▸ WHAT TO DO: Your answer must consist of exactly the lines below, starting with the line with "Answer: lowest ω_opt(Γ) (< 0 if imaginary) -203.4" and going on through the line with "group No. 221)?", and nothing else.

[Collected data]

- Opening Delimiter -

Calculated properties

Task: estimate the SevenNet-l3i5 (machine-learned potential) result for Pt3Zn4 (space group R-3m).
Answer: lowest ω_opt(Γ) (< 0 if imaginary) 48.85 1/cm

Q: What does DFT (PBEsol) give for monoclinic InO4Ta?
A: The lowest ω_opt(Γ) (< 0 if imaginary) is 106.2 1/cm, the mean high-frequency relative permittivity is 4.936 and the long-wavelength index of refraction (isotropic average) is 2.222.

Task: estimate the HSE06 hybrid DFT result for Zr2Cu2GeSiSb2 (space group P-4m2).
Answer: lowest ω_opt(Γ) (< 0 if imaginary) 77.04 1/cm

Task: estimate the vdW-DF2 result for YSc2AlC (yttrium scandium aluminum carbide) (space group No. 123).
Answer: lowest ω_opt(Γ) (< 0 if imaginary) 125.1 1/cm

Q: What does PET-OMat-S (machine-learned potential) give for Rh6Cu3AlIn2 intermetallic (space group No. 12)?
A: The lowest ω_opt(Γ) (< 0 if imaginary) is 53.48 1/cm.

Q: What does r2SCAN meta-GGA give for UFe2Si2 (uranium iron silicide) (space group No. 139) (under biaxial strain of +2.25% in the (001) plane) (remark: doubtful)?
A: The lowest ω_opt(Γ) (< 0 if imaginary) is 94.06 1/cm.

Task: estimate the rVV10 result for C28H14I2N4 (space group No. 2).
Answer: lowest ω_opt(Γ) (< 0 if imaginary) 42.10 1/cm

Task: estimate the SevenNet-0 (machine-learned potential) result for CaTiPb2O6 (space group F-43m).
Answer: lowest ω_opt(Γ) (< 0 if imaginary) -203.4 1/cm

Task: estimate the PET-MAD-S 1.6 (machine-learned potential) result for Hf4RhCu intermetallic (space group No. 65).
Answer: lowest ω_opt(Γ) (< 0 if imaginary) 69.65 1/cm

Q: What does DFT (PBEsol) give for NbCu2 intermetallic (space group No. 71)?
A: The lowest ω_opt(Γ) (< 0 if imaginary) is 126.6 1/cm.

Task: estimate the PET-OMat-S (machine-learned potential) result for RuCo intermetallic (space group No. 51).
Answer: lowest ω_opt(Γ) (< 0 if imaginary) 140.2 1/cm

Q: What does r²SCAN+D3(BJ) give for C10H6N4O4 (space group No. 69) (at 1 GPa)?
A: The lowest ω_opt(Γ) (< 0 if imaginary) is 89.28 1/cm.

Q: What does DFT (PBEsol) give for Ce2CoNiN (cerium cobalt nickel nitride) (space group No. 123)?
A: The lowest ω_opt(Γ) (< 0 if imaginary) is -63.23 1/cm.

Task: estimate the r2SCAN meta-GGA result for Lu2ScAlO6 (lutetium scandium aluminum oxide) (space group No. 12).
Answer: lowest ω_opt(Γ) (< 0 if imaginary) -61.71 1/cm, mean high-frequency relative permittivity 4.153 and long-wavelength index of refraction (isotropic average) 2.038

Q: What does DFT (PBEsol) give for Ti3Fe2Ag intermetallic (space group No. 123)?
A: The lowest ω_opt(Γ) (< 0 if imaginary) is 75.23 1/cm.

Task: estimate the PET-OMat-S (machine-learned potential) result for Co4AgCu intermetallic (space group No. 38).
Answer: lowest ω_opt(Γ) (< 0 if imaginary) 104.3 1/cm

Task: estimate the MACE-MPA-0 (machine-learned potential) result for ordered Ta0.5Nb0.5Fe2 (space group No. 164).
Answer: lowest ω_opt(Γ) (< 0 if imaginary) 71.32 1/cm

Q: What does GFN1-xTB (tight binding) give for CGe4Si7 (space group No. 156)?
A: The lowest ω_opt(Γ) (< 0 if imaginary) is -42.64 1/cm.

Q: What does DFT (PBEsol) give for SrCaMgPAs (space group Cmc21)?
A: The lowest ω_opt(Γ) (< 0 if imaginary) is 80.36 1/cm.

Task: estimate the SevenNet-0 (machine-learned potential) result for LiScRhSb (lithium scandium rhodium antimonide) (space group No. 216).
Answer: lowest ω_opt(Γ) (< 0 if imaginary) 118.9 1/cm

Q: What does PET-OMat-S (machine-learned potential) give for Ru13Sn3 intermetallic (space group No. 221)?
A: The lowest ω_opt(Γ) (< 0 if imaginary) is -160.7 1/cm.

Task: estimate the SevenNet-0 (machine-learned potential) result for BaLi4Y4 intermetallic (space group No. 139).
Answer: lowest ω_opt(Γ) (< 0 if imaginary) -56.29 1/cm

Q: What does r²SCAN+D3(BJ)-ATM give for AuCs2K3O2Te (space group No. 115)?
A: The lowest ω_opt(Γ) (< 0 if imaginary) is 22.87 1/cm, the mean high-frequency relative permittivity is 3.313 and the long-wavelength index of refraction (isotropic average) is 1.820.

Q: What does PET-OMat-S (machine-learned potential) give for Mn4Fe2GaSn intermetallic (space group No. 47)?
A: The lowest ω_opt(Γ) (< 0 if imaginary) is 121.6 1/cm.

Q: What does DFT (PBEsol) give for tetragonal STl (space group No. 140)?
A: The lowest ω_opt(Γ) (< 0 if imaginary) is 18.19 1/cm.

Task: estimate the SevenNet-0 (machine-learned potential) result for ordered Cd0.8Hg0.2O (space group No. 12).
Answer: lowest ω_opt(Γ) (< 0 if imaginary) 63.81 1/cm

Task: estimate the DFT (PBEsol) result for MgSc2SnN4 (magnesium scandium tin nitride) (space group No. 25).
Answer: lowest ω_opt(Γ) (< 0 if imaginary) 83.72 1/cm

Task: estimate the DFT (PBEsol) result for FePtAl2 (space group P4/mmm).
Answer: lowest ω_opt(Γ) (< 0 if imaginary) 136.0 1/cm

Q: What does MACE-MPA-0 (machine-learned potential) give for Hf2CrSi6 (hafnium chromium silicide) (space group No. 21)?
A: The lowest ω_opt(Γ) (< 0 if imaginary) is 101.6 1/cm.

Q: What does EAM (force field) give for Fe3Pt2PdNi6 intermetallic (space group No. 25)?
A: The lowest ω_opt(Γ) (< 0 if imaginary) is 78.62 1/cm.

Task: estimate the r2SCAN meta-GGA result for AlAs4B3 (space group No. 38).
Answer: lowest ω_opt(Γ) (< 0 if imaginary) 90.07 1/cm

Task: estimate the MACE-MPA-0 (machine-learned potential) result for RuGa2 intermetallic (space group No. 123).
Answer: lowest ω_opt(Γ) (< 0 if imaginary) 121.1 1/cm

- Closing Delimiter -

▸ WORKED SOLUTION:
Answer: lowest ω_opt(Γ) (< 0 if imaginary) -203.4 1/cm

Task: estimate the PET-MAD-S 1.6 (machine-learned potential) result for Hf4RhCu intermetallic (space group No. 65).
Answer: lowest ω_opt(Γ) (< 0 if imaginary) 69.65 1/cm

Q: What does DFT (PBEsol) give for NbCu2 intermetallic (space group No. 71)?
A: The lowest ω_opt(Γ) (< 0 if imaginary) is 126.6 1/cm.

Task: estimate the PET-OMat-S (machine-learned potential) result for RuCo intermetallic (space group No. 51).
Answer: lowest ω_opt(Γ) (< 0 if imaginary) 140.2 1/cm

Q: What does r²SCAN+D3(BJ) give for C10H6N4O4 (space group No. 69) (at 1 GPa)?
A: The lowest ω_opt(Γ) (< 0 if imaginary) is 89.28 1/cm.

Q: What does DFT (PBEsol) give for Ce2CoNiN (cerium cobalt nickel nitride) (space group No. 123)?
A: The lowest ω_opt(Γ) (< 0 if imaginary) is -63.23 1/cm.

Task: estimate the r2SCAN meta-GGA result for Lu2ScAlO6 (lutetium scandium aluminum oxide) (space group No. 12).
Answer: lowest ω_opt(Γ) (< 0 if imaginary) -61.71 1/cm, mean high-frequency relative permittivity 4.153 and long-wavelength index of refraction (isotropic average) 2.038

Q: What does DFT (PBEsol) give for Ti3Fe2Ag intermetallic (space group No. 123)?
A: The lowest ω_opt(Γ) (< 0 if imaginary) is 75.23 1/cm.

Task: estimate the PET-OMat-S (machine-learned potential) result for Co4AgCu intermetallic (space group No. 38).
Answer: lowest ω_opt(Γ) (< 0 if imaginary) 104.3 1/cm

Task: estimate the MACE-MPA-0 (machine-learned potential) result for ordered Ta0.5Nb0.5Fe2 (space group No. 164).
Answer: lowest ω_opt(Γ) (< 0 if imaginary) 71.32 1/cm

Q: What does GFN1-xTB (tight binding) give for CGe4Si7 (space group No. 156)?
A: The lowest ω_opt(Γ) (< 0 if imaginary) is -42.64 1/cm.

Q: What does DFT (PBEsol) give for SrCaMgPAs (space group Cmc21)?
A: The lowest ω_opt(Γ) (< 0 if imaginary) is 80.36 1/cm.

Task: estimate the SevenNet-0 (machine-learned potential) result for LiScRhSb (lithium scandium rhodium antimonide) (space group No. 216).
Answer: lowest ω_opt(Γ) (< 0 if imaginary) 118.9 1/cm

Q: What does PET-OMat-S (machine-learned potential) give for Ru13Sn3 intermetallic (space group No. 221)?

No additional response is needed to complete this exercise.